> About this exercise
Retype the records below from their first line through the line containing "states) [eV] |", and include nothing else.

> Data supplied
r2SCAN meta-GGA run on Ti2PdN [R-3m] finished: ρ_ph(300 K) in the ab plane = 17.93 μΩ cm, phonon-limited resistivity along the c axis at room temperature = 54.84 μΩ cm, dimensionless electron–phonon coupling λ_el-ph = 0.332, electronic mean free path ℓ at room temperature = 6.248 nm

Computed values

compound, space group, case, functional, result
Ti3PdAl4, "P4/mmm, #123", -, r2SCAN, lowest formation energy of an A_B + B_A antisite defect pair 1.07 eV
Mg3Rh2Al, "Fd-3m, #227", "neutral magnesium vacancy (V_Mg), μ_Mg at the Mg-rich limit", r2SCAN, E_form 2.14 eV
MgZn7O8, "P3m1, #156", lithium replacing zinc (Li_Zn), "r²SCAN, against HSE06's band edges", depth ΔE of the deepest defect level from the closer of E_c and E_v 0.49 eV; acceptor transition level relative to the valence band maximum 0.49 eV
Pd3Se4, "R-3m, #166", -, r2SCAN, ΔH_f -0.15 eV/atom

Simulation summary

| compound | system | functional | remark | ionization energy averaged over both surfaces [eV] | electron affinity χ (two-surface average) [eV] | theoretical band gap (counting any surface states) [eV] |
|---|---|---|---|---|---|---|
| a free-standing (100) film of 3 cation layers cut from polar orthorhombic (Pca21) ZrO2 | polar axis c, bare | HSE06 on r2SCAN+rVV10 geometries | not checked against measurements; the film left that phase as it relaxed, and what it became depends on the search; the k-mesh can miss a band edge | 8.36 | 3.25 | 5.10 |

{"formula": "tetragonal AlFe2Mo", "sg": "#139", "case": "under biaxial strain of -1.5% in the (001) plane", "xc": "PBE", "volume [Å³/atom]": 12.4}
{"formula": "Ruddlesden-Popper O4Sr2Ti", "sg": "#139", "case": "[100] axis strained uniaxially by +2%", "xc": "r2SCAN", "lattice constant c [Å]": 12.54, "density [g/cm³]": 4.929, "mean distance to the nearest neighbour [Å]": 2.111, "shortest distance from O to its first shell of neighbours [Å]": 1.941, "longest distance from O to its first shell of neighbours [Å]": 1.986, "mean transverse strain [%]": -0.433, "observed": "unstrained O4Sr2Ti (I4/mmm): density 4.7 g/cm³; unstrained O4Sr2Ti (K2NiF4 type, I4/mmm): a = 3.88, c = 12.6 Å (X-ray diffraction)"}
{"formula": "rhombohedral Co3NiSi8", "sg": "#166", "case": "under biaxial strain of -1% in the (0001) plane", "xc": "PBEsol", "strain normal to the (0001) plane [%]": 0.784}
{"formula": "orthorhombic Co3Ni2Ru3", "sg": "#25", "xc": "PBEsol", "formation energy [eV/atom]": 0.11}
Computed values

r2SCAN+rVV10 predicts that CoPtCuAl5 in P4mm has an average DOS within approximately ±0.2 eV of the Fermi level of 0.323 states/eV per atom, a spin polarization near the Fermi level of 10.81 % and a maximum site-projected spin moment of 0.866 μ_B.
PBEsol gives MgTaGe in P4/nmm (remark: without LO-TO splitting) a highest optical phonon frequency at Γ of 283 1/cm.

First-principles data

hybrid DFT (HSE06) gives SrAl2Te4 [I422] a ΔH$_f$ of -0.99 eV/atom.
PET-OMat-S (machine-learned potential) predicts that NbSi$_4$GeC$_4$ [No. 8] has a G$_H$ of 79.41 GPa, a Hill Young's modulus E$_H$ of 204.3 GPa, a Poisson's ratio ν$_H$ in the Hill approximation of 0.286, a v$_L$ (polycrystal) of 7.944 km s⁻¹, a shear sound speed (polycrystalline) of 4.348 km s⁻¹ and an elastic-constant Debye temperature T$_D$ of 615.7 K.
PBE0+SOC predicts that InGa$_2$P$_2$As [No. 44] has a theoretical direct gap E$_g$,dir of 2.086 eV.
hybrid DFT (HSE06) gives calcium disulphide [No. 15] an atomic volume of 22.4 Å³/atom.
MACE-MPA-0+D3(BJ) (machine-learned potential) predicts that Cs2NaTaSe4 [I-42m] has a G$_H$ of 8.36 GPa, a Hill Young's modulus E$_H$ of 21.93 GPa, a C$_{11}$ of 41.42 GPa, a C$_{12}$ of 9.56 GPa, a C$_{13}$ of 6.48 GPa and a C$_{33}$ of 46.15 GPa.
DFT-LDA predicts that Ga$_3$BiSe$_4$Te$_2$ [No. 8] has a ΔH$_f$ of -0.33 eV/atom.
WC gives the Hf-Au-Cu-Zn compound HfAuCuZn [No. 216] a near-Fermi-level density of states (DOS, window half-width ≈ 0.2 eV) of 0.358 states/eV per atom and a Fermi velocity averaged over the Fermi surface of 5.959 10⁵ m/s.
PET-OMat-S (machine-learned potential) gives Li$_2$Be$_2$PAs [No. 99] (remark: without LO-TO splitting) a highest phonon wavenumber at q = 0 (without LO–TO splitting) of 582 cm⁻¹.
MACE-MPA-0 (machine-learned potential) gives barium cadmium tin oxide (BaCdSnO$_4$) [No. 26] a G$_H$ of 35.29 GPa, a Hill Young's modulus E$_H$ of 90.14 GPa, a max. Γ phonon freq. (computed cell) of 527.6 cm⁻¹, an alloy formation enthalpy from the Pbam parent compounds Ba$_2$SnO$_4$ and Cd$_2$SnO$_4$ of 9.888 meV atom⁻¹, a Poisson's ratio ν$_H$ in the Hill approximation of 0.277 and a v$_L$ (polycrystal) of 4.235 km s⁻¹.
hybrid DFT (HSE06) predicts that Al$_3$BP$_4$ [No. 160] has a theoretical E$_{gap}$ of 1.85 eV.
DFT (PBEsol) gives the Ca-Zn-Ag-Ga compound CaZnAgGa [No. 216] (same cell size and shape as CaMgAgGa) a near-Fermi-level density of states (DOS, window half-width ≈ 0.2 eV) of 0.444 states/eV per atom, a Fermi velocity averaged over the Fermi surface of 7.632 10⁵ m/s, a directionally averaged bare plasma frequency of 5.839 eV and a ρ × λ (directional average) of 12.06 10⁻¹⁶ Ω m².
DFT (r2SCAN) gives Cu$_2$GeSTe$_2$ [No. 44] (+1.5% [001] uniaxial strain) (remark: without LO-TO splitting) a highest phonon wavenumber at q = 0 (without LO–TO splitting) of 279 cm⁻¹.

First-principles data

With HSE06, we obtain for a (100)-oriented URh2Ge2 surface (space group P4/nmm, tetragonal) (thickness t = 6.2 Å) (remark: not the ground state) a net spin moment of 0.61 μ_B/atom. Calculations on V5Mn6Ge (space group Cmmm) with BEEF-vdW (remark: doubtful: the result may owe much to the strain of another method's geometry) yield a net spin moment of 0.11 μ_B/atom. Calculations on MnGe2 (space group I4/mcm) with MS0 yield a net spin moment of 0.69 μ_B/atom. With r2SCAN, we obtain for the (100) surface of FePt4Ni3 (space group I4/mmm) (9.5 Å film) a net spin moment of 0.96 μ_B/atom.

Simulation summary

Compound	System	Theory	Remark	Mean energy of the second-lowest majority-spin Ta d level in the conduction band (above the valence band edge) [eV]	Bottom of the second-lowest majority-spin Ta d level in the conduction band (above the valence band edge) [eV]	Top of the second-lowest majority-spin Ta d level in the conduction band (above the valence band edge) [eV]	Filling of the second-lowest majority-spin Ta d level in the conduction band [%]	Share on Ta of the second-lowest majority-spin Ta d level in the conduction band [%]
tantalum-doped β-Ga2O3 (C2/m) at a doping level of 9.5×10²⁰ cm⁻³ (2.5% of the gallium sites)	dopants: neutral and periodic, site neighbors: 6 O, lattice: undoped r2SCAN, SOC: off	DFT-r2SCAN	not checked against measurements	4.68	4.56	4.93	0.0	69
DFT results

HSE06 hybrid DFT predicts that rhombohedral NaLiSn2Cl6 (R3, no. 146) has a formation enthalpy of -1.40 eV/atom. SevenNet-l3i5 (machine-learned potential) gives trigonal TiW5 (P-3m1, no. 164) a volume per atom of 16.1 Å3/atom. HSE06+D3 gives triclinic GaBr2I (P-1, no. 2) (at 8 GPa) a calculated energy gap of 3.09 eV. SevenNet-0 (machine-learned potential) predicts that monoclinic KBaBO3 (C2/m, no. 12) has a frequency of the lowest Γ-point optical mode (negative values denote imaginary frequencies) of 48.23 cm-1.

{"compound": "UGeSe", "space_group": "I4/mmm", "system": "+1.5% [001] uniaxial strain, lateral dimensions fixed", "method": "HISS", "net spin moment [μB/atom]": 0.8}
PBEsol predicts that the (112̄0) rhombohedral In₂AuCoSb₂ surface (#166) (6.7 Å thick layer) has an electron work function of 4.49 eV. r2SCAN predicts that the (110) tetragonal MoNiCu₂ surface (#99) (5.5 Å thick layer) has an electron work function of 4.45 eV. PBEsol predicts that the (101) tetragonal ZrNb₄Mn₅ surface (#123) (11.9 Å thick layer) has an electron work function of 3.91 eV. r2SCAN predicts that the (001) orthorhombic Mg₅In₆Al surface (#71) (20.4 Å thick layer) has an electron work function of 3.95 eV.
Computed values

crystal; symmetry; system; theory; remark; result; measured
Eu3Bi2; P-3m1; -; DFT-HSE06; -; formation enthalpy -1.03 eV per atom; -
ZnPdScY; Amm2; -; PET-OMat-S (machine-learned potential); -; cell volume per atom 21.2 Å3/atom; -
NaFeS3; R-3; -; DFT-PBEsol; without LO-TO splitting; highest-frequency Γ mode without LO–TO splitting 437 1/cm; -
SiGeCl4; Pmn21; +3% biaxial strain in the (100) plane; HSE06+D3; without LO-TO splitting; highest-frequency Γ mode without LO–TO splitting 611 1/cm; -
PdTiGe; P-62m; uniaxial ε_[11-20] = +1%, ε⊥ = 0; N12; -; "average DOS within approximately ±0.2 eV of the Fermi level 0.494 states/eV per atom; strain energy 1.027 meV atom⁻¹; uniaxial stress σ (positive in tension) 2.542 GPa"; -
ordered RbAuSe0.5S0.5; Amm2; -; DFT (LDA); -; cell volume per atom 28.1 Å3/atom; -
CrAuSe2; R3m; -; PET-OMat-S (machine-learned potential); -; cell volume per atom 21.4 Å3/atom; -
AlGa3NAs3; Pm; -; SOGGA11; -; cell volume per atom 19.2 Å3/atom; -
ordered Hg0.4Zn0.6S0.6Te0.4; R3m; -; DFT-PBEsol; without LO-TO splitting; highest-frequency Γ mode without LO–TO splitting 317 1/cm; -
CaF2; Fm-3m; -; DFT-PBEsol; -; "lowest ω_opt(Γ) (< 0 if imaginary) 248.9 1/cm; average lattice thermal conductivity at room temperature 8.768 W/(m K); κl,avg (300 K, no isotope scattering) 8.807 W/(m K)"; thermal conductivity 9.5 W/(m K) (298 K)
half-Heusler PdYSb; -; -3.6% isotropic strain within the (001) plane; MS1; -; calculated min. direct gap 1.011 eV; -
CNb2; P-3m1; -; DFT-r2SCAN; -; cell volume per atom 14.1 Å3/atom; -
PdRuHf2; Fm-3m; -; optB88-vdW; -; formation enthalpy -0.69 eV per atom; -
Y2AgAsTe2; I-4m2; -; DFT-PBEsol; -; formation enthalpy -0.77 eV per atom; -
LuKPo2; P6_3/mmc; -; MS2; doubtful: it includes the strain energy of another functional's geometry; formation enthalpy -1.03 eV per atom; -
CrW2Se4Te2; P3m1; uniaxial ε_[0001] = -3.6%, ε⊥ = 0; rVV10; "not the ground state; doubtful"; "strain energy 5.949 meV atom⁻¹; uniaxial stress σ (positive in tension) -2.557 GPa"; -
In2CuAgS4; I-42m; -; HSEsol; -; calculated energy band gap 1.00 eV; -
Sc3InO6; R-3; -; DFT-PBEsol; -; compression modulus 146 GPa; -
Al2CaTe4; P4/nbm; -1% isotropic strain within the (001) plane; DFT-r2SCAN; -; "strain energy 1.182 meV atom⁻¹; average in-plane stress (tensile positive) -0.605 GPa"; -
MgCaRb2F6; Fm-3m; -; DFT-r2SCAN; -; CBM effective mass 0.49 m0; -
FeInF6; P-1; -1% [11-20] uniaxial strain; DFT-r2SCAN; -; "ω_max(Γ) of the simulation cell 610.3 1/cm; highest spin moment of any atom 4.189 μ_B"; -
RbTaF6; Fm-3m; +3% uniaxial strain along [111]; evGW0@r2SCAN; -; calculated energy band gap 11.97 eV; -
CaRbCsBr4; I4mm; -; DFT-PBEsol; -; CBM effective mass 0.36 m0; -
AlYOSe2; P4/nmm; -; TPSS; doubtful: it includes the strain energy of another functional's geometry; formation enthalpy -2.01 eV per atom; -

> Exercise output
r2SCAN meta-GGA run on Ti2PdN [R-3m] finished: ρ_ph(300 K) in the ab plane = 17.93 μΩ cm, phonon-limited resistivity along the c axis at room temperature = 54.84 μΩ cm, dimensionless electron–phonon coupling λ_el-ph = 0.332, electronic mean free path ℓ at room temperature = 6.248 nm

Computed values

compound, space group, case, functional, result
Ti3PdAl4, "P4/mmm, #123", -, r2SCAN, lowest formation energy of an A_B + B_A antisite defect pair 1.07 eV
Mg3Rh2Al, "Fd-3m, #227", "neutral magnesium vacancy (V_Mg), μ_Mg at the Mg-rich limit", r2SCAN, E_form 2.14 eV
MgZn7O8, "P3m1, #156", lithium replacing zinc (Li_Zn), "r²SCAN, against HSE06's band edges", depth ΔE of the deepest defect level from the closer of E_c and E_v 0.49 eV; acceptor transition level relative to the valence band maximum 0.49 eV
Pd3Se4, "R-3m, #166", -, r2SCAN, ΔH_f -0.15 eV/atom

Simulation summary

| compound | system | functional | remark | ionization energy averaged over both surfaces [eV] | electron affinity χ (two-surface average) [eV] | theoretical band gap (counting any surface states) [eV] |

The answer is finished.